▶ The task
Look through the data below. Pick out the lines holding the string "sample".

-- Data follows --

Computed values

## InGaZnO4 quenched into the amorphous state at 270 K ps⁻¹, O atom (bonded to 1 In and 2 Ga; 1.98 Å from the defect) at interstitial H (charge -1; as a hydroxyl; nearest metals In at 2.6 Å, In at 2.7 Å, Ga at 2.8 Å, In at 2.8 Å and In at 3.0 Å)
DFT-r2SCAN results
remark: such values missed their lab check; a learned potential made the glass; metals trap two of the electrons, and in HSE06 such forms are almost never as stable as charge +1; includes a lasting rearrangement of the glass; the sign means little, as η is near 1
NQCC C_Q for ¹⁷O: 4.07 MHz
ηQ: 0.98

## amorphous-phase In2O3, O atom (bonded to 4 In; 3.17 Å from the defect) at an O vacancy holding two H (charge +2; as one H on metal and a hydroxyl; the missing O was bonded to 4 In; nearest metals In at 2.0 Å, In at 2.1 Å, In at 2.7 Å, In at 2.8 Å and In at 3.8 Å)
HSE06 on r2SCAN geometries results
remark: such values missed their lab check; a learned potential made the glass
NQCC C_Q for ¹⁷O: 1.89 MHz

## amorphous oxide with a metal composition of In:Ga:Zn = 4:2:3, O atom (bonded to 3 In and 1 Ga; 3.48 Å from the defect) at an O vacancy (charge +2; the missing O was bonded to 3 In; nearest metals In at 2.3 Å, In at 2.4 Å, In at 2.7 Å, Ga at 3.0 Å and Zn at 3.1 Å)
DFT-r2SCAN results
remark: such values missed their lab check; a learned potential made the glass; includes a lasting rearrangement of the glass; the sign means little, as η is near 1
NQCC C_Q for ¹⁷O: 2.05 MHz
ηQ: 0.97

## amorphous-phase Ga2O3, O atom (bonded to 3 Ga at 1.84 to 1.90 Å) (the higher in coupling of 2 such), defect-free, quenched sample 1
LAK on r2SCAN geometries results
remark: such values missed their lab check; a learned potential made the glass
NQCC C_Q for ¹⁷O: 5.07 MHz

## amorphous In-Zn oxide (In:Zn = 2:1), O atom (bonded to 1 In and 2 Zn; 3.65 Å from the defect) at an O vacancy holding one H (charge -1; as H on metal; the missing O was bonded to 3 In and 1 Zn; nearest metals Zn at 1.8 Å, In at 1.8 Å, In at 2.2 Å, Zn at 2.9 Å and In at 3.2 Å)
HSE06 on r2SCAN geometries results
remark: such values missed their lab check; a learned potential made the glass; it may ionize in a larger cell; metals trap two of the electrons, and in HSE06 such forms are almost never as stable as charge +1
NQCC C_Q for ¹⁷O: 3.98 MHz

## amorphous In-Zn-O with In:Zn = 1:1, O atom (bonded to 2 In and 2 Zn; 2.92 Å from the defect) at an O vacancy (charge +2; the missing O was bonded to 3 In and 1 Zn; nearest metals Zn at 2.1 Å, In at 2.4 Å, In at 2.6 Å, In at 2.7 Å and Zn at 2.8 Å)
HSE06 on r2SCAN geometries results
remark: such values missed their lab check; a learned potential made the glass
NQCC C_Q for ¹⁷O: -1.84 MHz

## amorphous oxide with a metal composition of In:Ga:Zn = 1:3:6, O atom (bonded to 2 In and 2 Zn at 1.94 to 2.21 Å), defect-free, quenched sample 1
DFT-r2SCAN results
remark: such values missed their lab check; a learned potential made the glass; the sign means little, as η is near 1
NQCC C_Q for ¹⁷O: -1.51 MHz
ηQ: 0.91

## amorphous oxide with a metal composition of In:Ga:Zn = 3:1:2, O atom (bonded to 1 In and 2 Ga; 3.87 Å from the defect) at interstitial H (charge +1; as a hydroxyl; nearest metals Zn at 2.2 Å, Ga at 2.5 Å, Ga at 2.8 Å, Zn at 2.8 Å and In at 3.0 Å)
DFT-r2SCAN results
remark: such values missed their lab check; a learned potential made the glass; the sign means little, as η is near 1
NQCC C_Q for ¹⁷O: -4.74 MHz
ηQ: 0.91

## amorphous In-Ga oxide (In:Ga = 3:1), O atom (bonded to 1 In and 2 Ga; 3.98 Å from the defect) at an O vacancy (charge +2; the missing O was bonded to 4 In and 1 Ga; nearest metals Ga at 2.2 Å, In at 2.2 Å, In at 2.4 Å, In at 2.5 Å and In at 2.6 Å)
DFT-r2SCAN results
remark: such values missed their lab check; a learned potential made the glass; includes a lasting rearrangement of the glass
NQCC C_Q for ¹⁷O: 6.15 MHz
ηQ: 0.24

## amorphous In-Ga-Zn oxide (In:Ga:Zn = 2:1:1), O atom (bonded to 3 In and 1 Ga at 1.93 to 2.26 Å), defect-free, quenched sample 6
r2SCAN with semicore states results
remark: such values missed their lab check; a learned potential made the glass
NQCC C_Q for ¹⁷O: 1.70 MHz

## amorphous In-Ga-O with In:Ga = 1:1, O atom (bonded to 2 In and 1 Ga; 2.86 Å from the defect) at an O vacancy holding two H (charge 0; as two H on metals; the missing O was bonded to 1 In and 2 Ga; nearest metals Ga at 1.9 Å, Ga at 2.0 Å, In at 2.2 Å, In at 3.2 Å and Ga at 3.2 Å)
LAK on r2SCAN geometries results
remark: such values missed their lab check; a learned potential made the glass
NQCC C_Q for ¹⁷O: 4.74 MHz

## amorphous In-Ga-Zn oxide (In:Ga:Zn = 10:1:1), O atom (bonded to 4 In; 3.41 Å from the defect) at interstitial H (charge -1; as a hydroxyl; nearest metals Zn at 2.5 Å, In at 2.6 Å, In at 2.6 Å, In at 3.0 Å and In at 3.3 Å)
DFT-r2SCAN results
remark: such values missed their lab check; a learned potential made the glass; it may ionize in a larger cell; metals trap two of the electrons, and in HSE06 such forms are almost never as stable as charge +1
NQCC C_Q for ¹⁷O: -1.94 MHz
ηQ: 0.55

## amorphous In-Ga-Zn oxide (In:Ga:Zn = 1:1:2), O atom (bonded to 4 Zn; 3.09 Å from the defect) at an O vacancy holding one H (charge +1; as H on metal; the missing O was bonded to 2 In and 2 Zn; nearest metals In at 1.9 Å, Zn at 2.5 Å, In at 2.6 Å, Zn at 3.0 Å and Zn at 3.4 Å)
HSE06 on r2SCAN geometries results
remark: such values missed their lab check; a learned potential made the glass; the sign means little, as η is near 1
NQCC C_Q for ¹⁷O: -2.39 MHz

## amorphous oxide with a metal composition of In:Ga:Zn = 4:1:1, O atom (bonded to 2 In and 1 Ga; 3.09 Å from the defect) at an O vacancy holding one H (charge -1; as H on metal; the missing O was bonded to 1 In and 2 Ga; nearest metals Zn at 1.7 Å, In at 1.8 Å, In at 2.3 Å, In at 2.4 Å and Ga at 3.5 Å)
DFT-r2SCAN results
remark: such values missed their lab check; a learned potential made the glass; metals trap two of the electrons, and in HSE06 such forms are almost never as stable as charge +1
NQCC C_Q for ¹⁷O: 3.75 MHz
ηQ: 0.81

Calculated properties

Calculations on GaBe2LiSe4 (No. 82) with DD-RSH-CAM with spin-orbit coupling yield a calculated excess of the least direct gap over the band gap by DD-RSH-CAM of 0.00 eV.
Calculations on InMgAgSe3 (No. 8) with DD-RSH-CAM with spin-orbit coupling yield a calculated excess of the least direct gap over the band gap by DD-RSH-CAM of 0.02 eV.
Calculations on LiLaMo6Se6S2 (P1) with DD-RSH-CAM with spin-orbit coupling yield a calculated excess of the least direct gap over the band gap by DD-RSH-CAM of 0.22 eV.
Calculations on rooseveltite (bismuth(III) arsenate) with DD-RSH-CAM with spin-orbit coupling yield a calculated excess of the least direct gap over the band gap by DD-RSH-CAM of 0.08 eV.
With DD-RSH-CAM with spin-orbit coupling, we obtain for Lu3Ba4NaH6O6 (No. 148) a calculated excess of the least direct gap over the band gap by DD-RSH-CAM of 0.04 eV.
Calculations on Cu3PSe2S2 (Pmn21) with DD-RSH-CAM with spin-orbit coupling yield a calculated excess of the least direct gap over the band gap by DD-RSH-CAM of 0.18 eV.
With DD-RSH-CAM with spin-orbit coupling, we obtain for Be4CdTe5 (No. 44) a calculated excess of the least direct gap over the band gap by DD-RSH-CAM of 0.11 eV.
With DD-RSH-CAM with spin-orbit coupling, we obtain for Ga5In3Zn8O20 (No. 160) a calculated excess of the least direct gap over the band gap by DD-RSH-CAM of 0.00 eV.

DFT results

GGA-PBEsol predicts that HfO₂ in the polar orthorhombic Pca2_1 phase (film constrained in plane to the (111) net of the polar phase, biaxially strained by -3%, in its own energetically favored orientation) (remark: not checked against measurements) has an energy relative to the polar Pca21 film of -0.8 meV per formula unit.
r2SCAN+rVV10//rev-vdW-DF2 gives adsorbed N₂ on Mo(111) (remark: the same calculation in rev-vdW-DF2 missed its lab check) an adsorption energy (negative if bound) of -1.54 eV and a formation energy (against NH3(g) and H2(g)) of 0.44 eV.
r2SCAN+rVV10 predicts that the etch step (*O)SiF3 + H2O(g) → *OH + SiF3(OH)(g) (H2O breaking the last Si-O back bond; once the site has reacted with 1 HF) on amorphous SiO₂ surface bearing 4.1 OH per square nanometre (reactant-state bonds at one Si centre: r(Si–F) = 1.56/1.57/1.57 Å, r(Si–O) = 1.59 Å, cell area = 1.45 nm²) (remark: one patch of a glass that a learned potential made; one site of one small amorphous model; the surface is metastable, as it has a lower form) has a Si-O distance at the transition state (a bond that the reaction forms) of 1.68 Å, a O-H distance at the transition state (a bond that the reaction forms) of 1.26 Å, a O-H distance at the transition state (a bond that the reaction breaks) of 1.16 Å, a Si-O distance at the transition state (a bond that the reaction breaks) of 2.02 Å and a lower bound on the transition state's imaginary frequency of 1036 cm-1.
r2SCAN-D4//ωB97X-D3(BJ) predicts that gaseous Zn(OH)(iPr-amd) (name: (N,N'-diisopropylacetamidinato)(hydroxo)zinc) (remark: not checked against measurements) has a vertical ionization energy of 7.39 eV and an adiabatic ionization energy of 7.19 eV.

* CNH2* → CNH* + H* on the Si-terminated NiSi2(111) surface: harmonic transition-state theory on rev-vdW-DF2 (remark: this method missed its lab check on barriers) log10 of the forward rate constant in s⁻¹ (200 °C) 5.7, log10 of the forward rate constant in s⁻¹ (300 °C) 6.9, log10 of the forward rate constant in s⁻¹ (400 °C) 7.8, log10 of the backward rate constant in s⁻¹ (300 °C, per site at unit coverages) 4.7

-- Data concluded --

▶ Answer area
## amorphous-phase Ga2O3, O atom (bonded to 3 Ga at 1.84 to 1.90 Å) (the higher in coupling of 2 such), defect-free, quenched sample 1
## amorphous oxide with a metal composition of In:Ga:Zn = 1:3:6, O atom (bonded to 2 In and 2 Zn at 1.94 to 2.21 Å), defect-free, quenched sample 1
## amorphous In-Ga-Zn oxide (In:Ga:Zn = 2:1:1), O atom (bonded to 3 In and 1 Ga at 1.93 to 2.26 Å), defect-free, quenched sample 6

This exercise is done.